## EXERCISE BRIEF
Line by line, repeat all the material exactly as it appears.

## SUPPLIED DATA
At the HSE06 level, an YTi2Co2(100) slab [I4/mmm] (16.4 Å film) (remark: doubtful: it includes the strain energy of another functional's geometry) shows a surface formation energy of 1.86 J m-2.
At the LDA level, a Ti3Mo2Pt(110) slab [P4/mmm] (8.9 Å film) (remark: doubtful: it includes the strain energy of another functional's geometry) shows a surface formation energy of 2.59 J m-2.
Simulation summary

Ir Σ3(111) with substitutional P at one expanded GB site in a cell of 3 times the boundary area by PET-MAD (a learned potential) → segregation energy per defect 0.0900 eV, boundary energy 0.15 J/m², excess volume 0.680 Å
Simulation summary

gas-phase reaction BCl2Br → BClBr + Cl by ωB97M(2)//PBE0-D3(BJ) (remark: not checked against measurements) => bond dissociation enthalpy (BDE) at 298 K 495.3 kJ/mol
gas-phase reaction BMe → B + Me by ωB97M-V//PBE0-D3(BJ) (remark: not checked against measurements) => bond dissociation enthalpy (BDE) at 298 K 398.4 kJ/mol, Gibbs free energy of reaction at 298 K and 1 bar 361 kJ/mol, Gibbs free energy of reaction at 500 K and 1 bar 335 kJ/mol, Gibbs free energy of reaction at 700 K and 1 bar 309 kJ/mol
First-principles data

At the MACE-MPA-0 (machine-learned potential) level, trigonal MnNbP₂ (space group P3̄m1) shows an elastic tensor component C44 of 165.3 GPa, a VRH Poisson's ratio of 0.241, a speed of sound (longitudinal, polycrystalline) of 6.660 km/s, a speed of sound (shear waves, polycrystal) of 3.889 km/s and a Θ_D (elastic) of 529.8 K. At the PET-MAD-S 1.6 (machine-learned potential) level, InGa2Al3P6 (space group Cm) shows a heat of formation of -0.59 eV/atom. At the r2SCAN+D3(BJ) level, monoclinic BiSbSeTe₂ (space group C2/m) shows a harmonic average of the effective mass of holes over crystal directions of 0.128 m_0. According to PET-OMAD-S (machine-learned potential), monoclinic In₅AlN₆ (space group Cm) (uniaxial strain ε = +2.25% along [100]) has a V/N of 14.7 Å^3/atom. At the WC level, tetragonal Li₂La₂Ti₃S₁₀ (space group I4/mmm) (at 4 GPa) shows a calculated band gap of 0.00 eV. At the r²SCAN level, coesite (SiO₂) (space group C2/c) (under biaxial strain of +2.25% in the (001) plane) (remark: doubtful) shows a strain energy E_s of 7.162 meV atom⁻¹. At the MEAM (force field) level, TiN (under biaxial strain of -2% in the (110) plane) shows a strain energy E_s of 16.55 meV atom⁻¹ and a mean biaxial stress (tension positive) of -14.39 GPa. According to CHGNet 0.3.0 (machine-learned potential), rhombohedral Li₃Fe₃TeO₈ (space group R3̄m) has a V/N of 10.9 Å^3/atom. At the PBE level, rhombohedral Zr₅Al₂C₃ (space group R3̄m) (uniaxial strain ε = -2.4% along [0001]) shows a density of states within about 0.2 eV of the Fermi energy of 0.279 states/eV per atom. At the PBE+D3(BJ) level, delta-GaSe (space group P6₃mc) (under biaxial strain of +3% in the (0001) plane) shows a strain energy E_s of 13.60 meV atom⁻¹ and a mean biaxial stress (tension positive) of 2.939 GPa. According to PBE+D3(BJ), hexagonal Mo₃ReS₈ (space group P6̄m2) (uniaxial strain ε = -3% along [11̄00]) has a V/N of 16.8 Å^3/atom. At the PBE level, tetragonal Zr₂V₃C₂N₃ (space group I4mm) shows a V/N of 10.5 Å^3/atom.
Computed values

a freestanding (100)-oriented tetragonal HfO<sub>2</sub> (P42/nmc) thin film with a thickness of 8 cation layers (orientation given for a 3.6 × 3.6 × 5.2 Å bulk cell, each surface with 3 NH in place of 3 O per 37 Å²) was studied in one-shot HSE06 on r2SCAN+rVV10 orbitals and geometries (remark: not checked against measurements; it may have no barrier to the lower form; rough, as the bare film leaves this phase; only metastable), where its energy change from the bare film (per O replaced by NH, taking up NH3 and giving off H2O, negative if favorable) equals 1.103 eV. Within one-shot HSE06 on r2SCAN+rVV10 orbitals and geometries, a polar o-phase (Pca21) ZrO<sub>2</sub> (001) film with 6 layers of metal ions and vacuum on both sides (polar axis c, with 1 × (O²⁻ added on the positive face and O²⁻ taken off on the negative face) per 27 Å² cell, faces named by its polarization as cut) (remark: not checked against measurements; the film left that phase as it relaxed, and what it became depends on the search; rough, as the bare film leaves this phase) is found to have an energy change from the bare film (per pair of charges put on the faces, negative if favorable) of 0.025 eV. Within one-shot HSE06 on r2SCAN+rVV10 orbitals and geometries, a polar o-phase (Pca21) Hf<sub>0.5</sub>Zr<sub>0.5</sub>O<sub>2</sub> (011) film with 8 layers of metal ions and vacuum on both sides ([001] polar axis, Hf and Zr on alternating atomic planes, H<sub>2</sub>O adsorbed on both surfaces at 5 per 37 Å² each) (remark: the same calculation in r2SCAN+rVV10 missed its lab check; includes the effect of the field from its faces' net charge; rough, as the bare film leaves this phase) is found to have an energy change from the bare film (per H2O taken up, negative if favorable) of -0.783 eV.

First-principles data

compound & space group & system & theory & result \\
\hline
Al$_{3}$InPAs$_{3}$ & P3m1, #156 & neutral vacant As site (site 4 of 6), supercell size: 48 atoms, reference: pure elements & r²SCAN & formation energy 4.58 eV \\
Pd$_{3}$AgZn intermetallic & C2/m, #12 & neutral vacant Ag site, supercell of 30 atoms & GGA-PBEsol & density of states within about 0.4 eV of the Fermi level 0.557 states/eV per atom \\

## COMPLETED EXERCISE
At the HSE06 level, an YTi2Co2(100) slab [I4/mmm] (16.4 Å film) (remark: doubtful: it includes the strain energy of another functional's geometry) shows a surface formation energy of 1.86 J m-2.
At the LDA level, a Ti3Mo2Pt(110) slab [P4/mmm] (8.9 Å film) (remark: doubtful: it includes the strain energy of another functional's geometry) shows a surface formation energy of 2.59 J m-2.
Simulation summary

Ir Σ3(111) with substitutional P at one expanded GB site in a cell of 3 times the boundary area by PET-MAD (a learned potential) → segregation energy per defect 0.0900 eV, boundary energy 0.15 J/m², excess volume 0.680 Å
Simulation summary

gas-phase reaction BCl2Br → BClBr + Cl by ωB97M(2)//PBE0-D3(BJ) (remark: not checked against measurements) => bond dissociation enthalpy (BDE) at 298 K 495.3 kJ/mol
gas-phase reaction BMe → B + Me by ωB97M-V//PBE0-D3(BJ) (remark: not checked against measurements) => bond dissociation enthalpy (BDE) at 298 K 398.4 kJ/mol, Gibbs free energy of reaction at 298 K and 1 bar 361 kJ/mol, Gibbs free energy of reaction at 500 K and 1 bar 335 kJ/mol, Gibbs free energy of reaction at 700 K and 1 bar 309 kJ/mol
First-principles data

At the MACE-MPA-0 (machine-learned potential) level, trigonal MnNbP₂ (space group P3̄m1) shows an elastic tensor component C44 of 165.3 GPa, a VRH Poisson's ratio of 0.241, a speed of sound (longitudinal, polycrystalline) of 6.660 km/s, a speed of sound (shear waves, polycrystal) of 3.889 km/s and a Θ_D (elastic) of 529.8 K. At the PET-MAD-S 1.6 (machine-learned potential) level, InGa2Al3P6 (space group Cm) shows a heat of formation of -0.59 eV/atom. At the r2SCAN+D3(BJ) level, monoclinic BiSbSeTe₂ (space group C2/m) shows a harmonic average of the effective mass of holes over crystal directions of 0.128 m_0. According to PET-OMAD-S (machine-learned potential), monoclinic In₅AlN₆ (space group Cm) (uniaxial strain ε = +2.25% along [100]) has a V/N of 14.7 Å^3/atom. At the WC level, tetragonal Li₂La₂Ti₃S₁₀ (space group I4/mmm) (at 4 GPa) shows a calculated band gap of 0.00 eV. At the r²SCAN level, coesite (SiO₂) (space group C2/c) (under biaxial strain of +2.25% in the (001) plane) (remark: doubtful) shows a strain energy E_s of 7.162 meV atom⁻¹. At the MEAM (force field) level, TiN (under biaxial strain of -2% in the (110) plane) shows a strain energy E_s of 16.55 meV atom⁻¹ and a mean biaxial stress (tension positive) of -14.39 GPa. According to CHGNet 0.3.0 (machine-learned potential), rhombohedral Li₃Fe₃TeO₈ (space group R3̄m) has a V/N of 10.9 Å^3/atom. At the PBE level, rhombohedral Zr₅Al₂C₃ (space group R3̄m) (uniaxial strain ε = -2.4% along [0001]) shows a density of states within about 0.2 eV of the Fermi energy of 0.279 states/eV per atom. At the PBE+D3(BJ) level, delta-GaSe (space group P6₃mc) (under biaxial strain of +3% in the (0001) plane) shows a strain energy E_s of 13.60 meV atom⁻¹ and a mean biaxial stress (tension positive) of 2.939 GPa. According to PBE+D3(BJ), hexagonal Mo₃ReS₈ (space group P6̄m2) (uniaxial strain ε = -3% along [11̄00]) has a V/N of 16.8 Å^3/atom. At the PBE level, tetragonal Zr₂V₃C₂N₃ (space group I4mm) shows a V/N of 10.5 Å^3/atom.
Computed values

a freestanding (100)-oriented tetragonal HfO<sub>2</sub> (P42/nmc) thin film with a thickness of 8 cation layers (orientation given for a 3.6 × 3.6 × 5.2 Å bulk cell, each surface with 3 NH in place of 3 O per 37 Å²) was studied in one-shot HSE06 on r2SCAN+rVV10 orbitals and geometries (remark: not checked against measurements; it may have no barrier to the lower form; rough, as the bare film leaves this phase; only metastable), where its energy change from the bare film (per O replaced by NH, taking up NH3 and giving off H2O, negative if favorable) equals 1.103 eV. Within one-shot HSE06 on r2SCAN+rVV10 orbitals and geometries, a polar o-phase (Pca21) ZrO<sub>2</sub> (001) film with 6 layers of metal ions and vacuum on both sides (polar axis c, with 1 × (O²⁻ added on the positive face and O²⁻ taken off on the negative face) per 27 Å² cell, faces named by its polarization as cut) (remark: not checked against measurements; the film left that phase as it relaxed, and what it became depends on the search; rough, as the bare film leaves this phase) is found to have an energy change from the bare film (per pair of charges put on the faces, negative if favorable) of 0.025 eV. Within one-shot HSE06 on r2SCAN+rVV10 orbitals and geometries, a polar o-phase (Pca21) Hf<sub>0.5</sub>Zr<sub>0.5</sub>O<sub>2</sub> (011) film with 8 layers of metal ions and vacuum on both sides ([001] polar axis, Hf and Zr on alternating atomic planes, H<sub>2</sub>O adsorbed on both surfaces at 5 per 37 Å² each) (remark: the same calculation in r2SCAN+rVV10 missed its lab check; includes the effect of the field from its faces' net charge; rough, as the bare film leaves this phase) is found to have an energy change from the bare film (per H2O taken up, negative if favorable) of -0.783 eV.

First-principles data

compound & space group & system & theory & result \\
\hline
Al$_{3}$InPAs$_{3}$ & P3m1, #156 & neutral vacant As site (site 4 of 6), supercell size: 48 atoms, reference: pure elements & r²SCAN & formation energy 4.58 eV \\
Pd$_{3}$AgZn intermetallic & C2/m, #12 & neutral vacant Ag site, supercell of 30 atoms & GGA-PBEsol & density of states within about 0.4 eV of the Fermi level 0.557 states/eV per atom \\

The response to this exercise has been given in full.